Your goal:
Show all lines of the listing that hold the word "bulk".

Material shown:
Computed values

Crystal & Space group & Theory & Remark & Result \\
\hline
CaAu10Sn & Pmmm & r²SCAN & - & mean net atomic charge of Ca from Bader analysis 1.54 e; mean net atomic charge of Au from Bader analysis -0.22 e; mean net atomic charge of Sn from Bader analysis 0.69 e \\
TaNiAu & C2/m & r²SCAN & - & Ni quadrupolar coupling constant C$_Q$ (absolute value) 9.37 MHz; highest ν$_{NQR}$(Ni) 4.70 MHz \\
Li$_4$RhIrO$_6$ & C2 & r2SCAN shifted to the HSE06 gap & - & index of refraction for b-polarized light (589 nm) 1.60; refractive index at 589 nm for light polarized at 6° to a 1.85; refractive index at 589 nm nearly normal to the ab plane 1.72 \\
Ca$_2$HoTaO$_6$ & P2$_1$/c & r2SCAN shifted to the HSE06 gap & 4f levels left out & threshold energy for direct absorption of 1 per micrometer 5.86 eV; calculated absorption onset relative to the band gap 0.16 eV; threshold energy for direct absorption of 10 per micrometer 6.02 eV; α$_{direct}$ at λ = 589 nm 0.00 per μm; ideal solar cell efficiency for a 0.5 μm thick absorber with direct absorption only 0.0 % \\
BaSrInSbO$_6$ & F$\bar{4}$3m & r²SCAN & - & energy spacing of the two uppermost valence bands 0.00 eV \\
Ba$_8$SrPt$_4$ & C2/m & r²SCAN & - & average volume of barium atoms by Bader partitioning 39.5 Å3; average volume of strontium atoms by Bader partitioning 98.2 Å3; average volume of platinum atoms by Bader partitioning 45.6 Å3 \\
SrCa$_2$AsN & P4/mmm & r²SCAN & - & As 4s orbital occupancy per atom 1.8; centroid of the occupied As 4s PDOS (E$_{VBM}$ = 0) -9.83 eV; As 4p orbital occupancy per atom 4.9; centroid of the occupied As 4p PDOS (E$_{VBM}$ = 0) -1.80 eV; N 2p orbital occupancy per atom 4.9; centroid of the occupied N 2p PDOS (E$_{VBM}$ = 0) -1.60 eV \\
K$_2$Zr(BO$_3$)$_2$ & R$\bar{3}$m & r²SCAN & - & elastic shear modulus 40.4 GPa; modulus of elasticity in tension 103 GPa; Poisson's ratio σ 0.28; density 3.37 g cm⁻³; bulk modulus (K) 62.5 GPa; universal elastic anisotropy (A$_U$) 5.0 \\
C$_6$H$_2$O$_2$F$_4$ & P2$_1$/c & HSE06 & - & calculated band-gap energy 4.27 eV \\
Ce$_{2}$Se$_{5}$U & Pnma & r2SCAN+rVV10 & - & E$_f$ -2.00 eV/atom \\
RbNa$_2$AgBr$_4$ & Cmcm & r2SCAN+rVV10 & - & average volume of rubidium atoms by Bader partitioning 28.2 Å3; average volume of sodium atoms by Bader partitioning 9.9 Å3; average volume of silver atoms by Bader partitioning 22.6 Å3; average volume of bromine atoms by Bader partitioning 41.4 Å3 \\
PtS$_4$F & P$\bar{1}$ & r2SCAN+rVV10 & - & band gap pressure coefficient -153 meV/GPa; calculated slope of E$_g$ versus the natural logarithm of volume 1.86 eV; calculated volume deformation potential of the minimum direct band gap 1.92 eV; bulk modulus (K) 12.2 GPa \\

Task output:
K$_2$Zr(BO$_3$)$_2$ & R$\bar{3}$m & r²SCAN & - & elastic shear modulus 40.4 GPa; modulus of elasticity in tension 103 GPa; Poisson's ratio σ 0.28; density 3.37 g cm⁻³; bulk modulus (K) 62.5 GPa; universal elastic anisotropy (A$_U$) 5.0 \\
PtS$_4$F & P$\bar{1}$ & r2SCAN+rVV10 & - & band gap pressure coefficient -153 meV/GPa; calculated slope of E$_g$ versus the natural logarithm of volume 1.86 eV; calculated volume deformation potential of the minimum direct band gap 1.92 eV; bulk modulus (K) 12.2 GPa \\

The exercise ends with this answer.